Work instruction:
Output range, inclusive: from the line containing "ML-r²SCAN with HSE06 band edges run on Cu2As/AlGaN2(000-1)" to the line containing "ML-r²SCAN with HSE06 band edges run on WGe2/β-Ga2O3(001)". Restate those lines from the data below word for word and only those.

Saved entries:
A fitted model's guesses for materials that may not exist (not calculations):

ML-r²SCAN with HSE06 band edges run on Cu2As/AlGaN2(000-1) Schottky contact (remark: this method failed a lab check) finished: Schottky barrier to the conduction band = 2.82 eV
ML-r²SCAN with HSE06 band edges run on Hf3Ge2/AlN(0001) Schottky contact (remark: this method failed a lab check) finished: Schottky barrier to the conduction band = 2.05 eV
ML-r²SCAN with HSE06 band edges run on MoIr3/3C-SiC(100) Schottky contact (remark: this method failed a lab check) finished: Schottky barrier to the conduction band = 0.76 eV
ML-r²SCAN with HSE06 band edges run on Y5Ge3 on 6H-SiC(0001) (remark: this method failed a lab check) finished: Schottky barrier to the conduction band = 0.83 eV
ML-r²SCAN with HSE06 band edges run on Ta3Sb/c-BN(001) Schottky contact (remark: this method failed a lab check) finished: Schottky barrier to the conduction band = 3.34 eV
ML-r²SCAN with HSE06 band edges run on PtSn4/3C-SiC(100) Schottky contact (remark: this method failed a lab check) finished: Schottky barrier to the conduction band = 0.55 eV
ML-r²SCAN with HSE06 band edges run on WGe2/β-Ga2O3(001) Schottky contact (remark: this method failed a lab check) finished: Schottky barrier to the conduction band = 0.79 eV
ML-r²SCAN with HSE06 band edges run on Rh2Si on AlGaN2(000-1) (remark: this method failed a lab check) finished: Schottky barrier to the conduction band = 2.04 eV
ML-r²SCAN with HSE06 band edges run on Ag3In/InAlAs2(001) Schottky contact (remark: this method failed a lab check) finished: Schottky barrier to the conduction band = 0.71 eV
ML-r²SCAN with HSE06 band edges run on Zr5Ge3/AlGaN2(0001) Schottky contact (remark: this method failed a lab check) finished: Schottky barrier to the conduction band = 0.90 eV
ML-r²SCAN with HSE06 band edges run on Ta2Si/diamond(110) Schottky contact (remark: this method failed a lab check) finished: Schottky barrier to the conduction band = 4.35 eV
ML-r²SCAN with HSE06 band edges run on NbPd3/Si(110) Schottky contact (remark: this method failed a lab check) finished: Schottky barrier to the conduction band = 0.58 eV
ML-r²SCAN with HSE06 band edges run on Zr2Pd/4H-SiC(000-1) Schottky contact (remark: this method failed a lab check) finished: Schottky barrier to the conduction band = 1.21 eV
ML-r²SCAN with HSE06 band edges run on ScGa/O-terminated diamond(111) Schottky contact (remark: this method failed a lab check) finished: Schottky barrier to the conduction band = 3.89 eV
ML-r²SCAN with HSE06 band edges run on Ni2Ga3/4H-SiC(0001) Schottky contact (remark: this method failed a lab check) finished: Schottky barrier to the conduction band = 1.30 eV
ML-r²SCAN with HSE06 band edges run on TaRh3/4H-SiC(0001) Schottky contact (remark: this method failed a lab check) finished: Schottky barrier to the conduction band = 1.72 eV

non-crystalline Mg-doped ZrO₂ (13 cation % Mg) / ML-r2SCAN meta-GGA (remark: a learned potential made the glass) / static dielectric constant 23.0
non-crystalline Si-Y-Al-P-O (cation ratio Si:Y:Al:P = 72:12:11:5) / ML-r2SCAN meta-GGA (remark: a learned potential made the glass) / static dielectric constant 5.35
non-crystalline Al-K-Si-Sr-O (cation ratio Al:K:Si:Sr = 51:21:15:13) / ML-r2SCAN meta-GGA (remark: a learned potential made the glass) / static dielectric constant 7.7
amorphous Hf50La22Zr22Ti6 oxide / ML-r2SCAN meta-GGA (remark: a learned potential made the glass) / static dielectric constant 21.9
non-crystalline Zn-Sn-Si-O (cation ratio Zn:Sn:Si = 62:32:6) / ML-r2SCAN meta-GGA (remark: a learned potential made the glass) / static dielectric constant 13.6
non-crystalline W/Si-doped SnO₂ (15 cation % W and 8 cation % Si) / ML-r2SCAN meta-GGA (remark: a learned potential made the glass) / static dielectric constant 13.5
non-crystalline Hf-Y-Zr-O (cation ratio Hf:Y:Zr = 67:23:10) / ML-r2SCAN meta-GGA (remark: a learned potential made the glass) / static dielectric constant 19.8
non-crystalline Si-B-Ca-O (cation ratio Si:B:Ca = 54:40:6) / ML-r2SCAN meta-GGA (remark: a learned potential made the glass) / static dielectric constant 4.19
amorphous Ge61Y24Zn15 oxide / ML-r2SCAN meta-GGA (remark: a learned potential made the glass) / static dielectric constant 11.2
amorphous Si75La14Zr11 oxide / ML-r2SCAN meta-GGA (remark: a learned potential made the glass) / static dielectric constant 7.25
non-crystalline Ca₁₈.₅Si₁₇.₆B₉O₃₀.₈N₂₄.₂ / ML-r2SCAN meta-GGA (remark: a learned potential made the glass) / static dielectric constant 9.9
amorphous Ti79Zr15Si6 oxide / ML-r2SCAN meta-GGA (remark: a learned potential made the glass) / static dielectric constant 27.3
non-crystalline indium-tantalum-arsenic-selenium (31 at.% In, 26 at.% Ta, 11 at.% As and 32 at.% Se) / ML-r2SCAN meta-GGA (remark: a learned potential made the glass) / static dielectric constant 23.5
non-crystalline Ba-Nb-O (cation ratio Ba:Nb = 56:44) / ML-r2SCAN meta-GGA (remark: a learned potential made the glass) / static dielectric constant 14.6
amorphous As46Ga39Se15 / ML-r2SCAN meta-GGA (remark: a learned potential made the glass) / static dielectric constant 15.9
non-crystalline IGTO (In:Ga:Sn = 42:35:23) / ML-r2SCAN meta-GGA (remark: a learned potential made the glass) / static dielectric constant 14.4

The completed task:
ML-r²SCAN with HSE06 band edges run on Cu2As/AlGaN2(000-1) Schottky contact (remark: this method failed a lab check) finished: Schottky barrier to the conduction band = 2.82 eV
ML-r²SCAN with HSE06 band edges run on Hf3Ge2/AlN(0001) Schottky contact (remark: this method failed a lab check) finished: Schottky barrier to the conduction band = 2.05 eV
ML-r²SCAN with HSE06 band edges run on MoIr3/3C-SiC(100) Schottky contact (remark: this method failed a lab check) finished: Schottky barrier to the conduction band = 0.76 eV
ML-r²SCAN with HSE06 band edges run on Y5Ge3 on 6H-SiC(0001) (remark: this method failed a lab check) finished: Schottky barrier to the conduction band = 0.83 eV
ML-r²SCAN with HSE06 band edges run on Ta3Sb/c-BN(001) Schottky contact (remark: this method failed a lab check) finished: Schottky barrier to the conduction band = 3.34 eV
ML-r²SCAN with HSE06 band edges run on PtSn4/3C-SiC(100) Schottky contact (remark: this method failed a lab check) finished: Schottky barrier to the conduction band = 0.55 eV
ML-r²SCAN with HSE06 band edges run on WGe2/β-Ga2O3(001) Schottky contact (remark: this method failed a lab check) finished: Schottky barrier to the conduction band = 0.79 eV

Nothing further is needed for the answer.